§ Task
The records follow. Retype them without a single change.

Dataset records:
= Beginning of Section =

First-principles data

[r2SCAN+rVV10 with HSE06 band edges] La2O3 (0001) (P-3m1) on a Sr3SiO5 (100) (P4/ncc) substrate: valence-band edge of La2O3 above that of Sr3SiO5 = -0.65 eV, conduction-band edge of La2O3 above that of Sr3SiO5 = -0.99 eV
[r2SCAN+rVV10 with HSE06 band edges] BP (100) (F-43m) on a ScN (100) (Fm-3m) substrate: valence-band edge of BP above that of ScN = 0.23 eV, conduction-band edge of BP above that of ScN = 1.26 eV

Crystal & Space group & Functional & Calculated lowest direct band-gap energy E$_{dir}$ [eV] \\
\hline
O6 Pb1 Sn1 Zr2 & R3m & PBE & 2.647 \\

DFT results

When orthorhombic CoCu3 (space group Cmmm) is calculated with MS2, the net magnetic moment is 0.46 μB per atom. When S (space group C2/m) (at 4.5 GPa) is calculated with LAK (remark: doubtful), the density of states within about 0.2 eV of the Fermi level is 0.123 states/eV per atom.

Calculated properties

1. clean W(110) vs. a-Si<sub>3</sub>N<sub>4</sub> bearing 4.3 NH<sub>2</sub>/nm² and 4.3 NH/nm², initial uptake of MoOF4 after the inhibitor bis(dimethylamino)dimethylsilane (100 Pa; a full layer wherever it stays), under 10 Pa of precursor: transition-state theory on rev-vdW-DF2//r2SCAN+rVV10 (no better than guessing on published processes) (remark: this method missed its lab check on sticking probabilities; first steps on ideal surfaces, not a film's selectivity; one patch of a glass that a learned potential made; the slab has a lower form; this approach missed its lab check on selectivity; uptake on W(110) is rough) lg of the substrate-to-substrate uptake rate ratio, W(110) divided by Si<sub>3</sub>N<sub>4</sub>, T = 250 °C 0.0, lg of the substrate-to-substrate uptake rate ratio, W(110) divided by Si<sub>3</sub>N<sub>4</sub>, T = 400 °C -0.2, lg of the substrate-to-substrate uptake rate ratio, W(110) divided by Si<sub>3</sub>N<sub>4</sub>, T = 550 °C 0.2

- gaseous IrHCl2⁺, quartet, cation of: dichlorohydridoiridium: ωB97M-V//ωB97X-D3(BJ) (remark: the doublet is spin-contaminated, so the true gap may differ much) electronic energy of the doublet relative to the quartet 0.17 eV
- gaseous MoOCl, name: chlorooxomolybdenum: r2SCAN-D4//ωB97X-D3(BJ) (remark: the doublet is spin-contaminated, so the true gap may differ much) electronic energy of the doublet relative to the quartet 0.48 eV
- gaseous IrF2, name: iridium difluoride: r2SCAN-D4//ωB97X-D3(BJ) (remark: the doublet is spin-contaminated, so the true gap may differ much) electronic energy of the doublet relative to the quartet 0.11 eV
- gaseous NiO(OH), name: hydroxooxonickel: ωB97M-V//ωB97X-D3(BJ) (remark: the doublet is spin-contaminated, so the true gap may differ much) electronic energy of the doublet relative to the quartet 0.20 eV
- gaseous WCp(NO)⁻, quartet, anion of: (cyclopentadienyl)(nitrosyl)tungsten: r2SCAN-D4//ωB97X-D3(BJ) electronic energy of the doublet relative to the quartet 0.24 eV
- gaseous ReCl3⁺, quartet, cation of: rhenium trichloride: B2GP-PLYP-D3(BJ)//ωB97X-D3(BJ) (remark: the doublet is spin-contaminated, so the true gap may differ much) electronic energy of the doublet relative to the quartet 0.53 eV
- gaseous Co(MeCp)⁺, quartet, cation of: (methylcyclopentadienyl)cobalt: r2SCAN-D4//ωB97X-D3(BJ) (remark: the doublet is spin-contaminated, so the true gap may differ much) electronic energy of the doublet relative to the quartet 0.20 eV
- gaseous MoF3Cl⁻, quartet, anion of: chlorotrifluoromolybdenum: PBE0-D3(BJ)//ωB97X-D3(BJ) (remark: the doublet is spin-contaminated, so the true gap may differ much) electronic energy of the doublet relative to the quartet 0.50 eV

= End of Section =

§ Answer space
First-principles data

[r2SCAN+rVV10 with HSE06 band edges] La2O3 (0001) (P-3m1) on a Sr3SiO5 (100) (P4/ncc) substrate: valence-band edge of La2O3 above that of Sr3SiO5 = -0.65 eV, conduction-band edge of La2O3 above that of Sr3SiO5 = -0.99 eV
[r2SCAN+rVV10 with HSE06 band edges] BP (100) (F-43m) on a ScN (100) (Fm-3m) substrate: valence-band edge of BP above that of ScN = 0.23 eV, conduction-band edge of BP above that of ScN = 1.26 eV

Crystal & Space group & Functional & Calculated lowest direct band-gap energy E$_{dir}$ [eV] \\
\hline
O6 Pb1 Sn1 Zr2 & R3m & PBE & 2.647 \\

DFT results

When orthorhombic CoCu3 (space group Cmmm) is calculated with MS2, the net magnetic moment is 0.46 μB per atom. When S (space group C2/m) (at 4.5 GPa) is calculated with LAK (remark: doubtful), the density of states within about 0.2 eV of the Fermi level is 0.123 states/eV per atom.

Calculated properties

1. clean W(110) vs. a-Si<sub>3</sub>N<sub>4</sub> bearing 4.3 NH<sub>2</sub>/nm² and 4.3 NH/nm², initial uptake of MoOF4 after the inhibitor bis(dimethylamino)dimethylsilane (100 Pa; a full layer wherever it stays), under 10 Pa of precursor: transition-state theory on rev-vdW-DF2//r2SCAN+rVV10 (no better than guessing on published processes) (remark: this method missed its lab check on sticking probabilities; first steps on ideal surfaces, not a film's selectivity; one patch of a glass that a learned potential made; the slab has a lower form; this approach missed its lab check on selectivity; uptake on W(110) is rough) lg of the substrate-to-substrate uptake rate ratio, W(110) divided by Si<sub>3</sub>N<sub>4</sub>, T = 250 °C 0.0, lg of the substrate-to-substrate uptake rate ratio, W(110) divided by Si<sub>3</sub>N<sub>4</sub>, T = 400 °C -0.2, lg of the substrate-to-substrate uptake rate ratio, W(110) divided by Si<sub>3</sub>N<sub>4</sub>, T = 550 °C 0.2

- gaseous IrHCl2⁺, quartet, cation of: dichlorohydridoiridium: ωB97M-V//ωB97X-D3(BJ) (remark: the doublet is spin-contaminated, so the true gap may differ much) electronic energy of the doublet relative to the quartet 0.17 eV
- gaseous MoOCl, name: chlorooxomolybdenum: r2SCAN-D4//ωB97X-D3(BJ) (remark: the doublet is spin-contaminated, so the true gap may differ much) electronic energy of the doublet relative to the quartet 0.48 eV
- gaseous IrF2, name: iridium difluoride: r2SCAN-D4//ωB97X-D3(BJ) (remark: the doublet is spin-contaminated, so the true gap may differ much) electronic energy of the doublet relative to the quartet 0.11 eV
- gaseous NiO(OH), name: hydroxooxonickel: ωB97M-V//ωB97X-D3(BJ) (remark: the doublet is spin-contaminated, so the true gap may differ much) electronic energy of the doublet relative to the quartet 0.20 eV
- gaseous WCp(NO)⁻, quartet, anion of: (cyclopentadienyl)(nitrosyl)tungsten: r2SCAN-D4//ωB97X-D3(BJ) electronic energy of the doublet relative to the quartet 0.24 eV
- gaseous ReCl3⁺, quartet, cation of: rhenium trichloride: B2GP-PLYP-D3(BJ)//ωB97X-D3(BJ) (remark: the doublet is spin-contaminated, so the true gap may differ much) electronic energy of the doublet relative to the quartet 0.53 eV
- gaseous Co(MeCp)⁺, quartet, cation of: (methylcyclopentadienyl)cobalt: r2SCAN-D4//ωB97X-D3(BJ) (remark: the doublet is spin-contaminated, so the true gap may differ much) electronic energy of the doublet relative to the quartet 0.20 eV
- gaseous MoF3Cl⁻, quartet, anion of: chlorotrifluoromolybdenum: PBE0-D3(BJ)//ωB97X-D3(BJ) (remark: the doublet is spin-contaminated, so the true gap may differ much) electronic energy of the doublet relative to the quartet 0.50 eV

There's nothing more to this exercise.